◆ **What you should do**:
What you return must match every record word for word.

◆ **Source data**:
---

Computed values

| compound | symmetry | system | theory | remark | result |
|---|---|---|---|---|---|
| C₃H₉ClSn | P2₁/m | at 4 GPa | rVV10 | - | calculated band gap 4.56 eV |
| NpSi2 | C2/c | - | LDA | doubtful: the result may have an error that comes from the set-up or the analysis | largest single-site spin moment (m_max) 3.248 μ_B |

---

◆ **The completed task**:
Computed values

| compound | symmetry | system | theory | remark | result |
|---|---|---|---|---|---|
| C₃H₉ClSn | P2₁/m | at 4 GPa | rVV10 | - | calculated band gap 4.56 eV |
| NpSi2 | C2/c | - | LDA | doubtful: the result may have an error that comes from the set-up or the analysis | largest single-site spin moment (m_max) 3.248 μ_B |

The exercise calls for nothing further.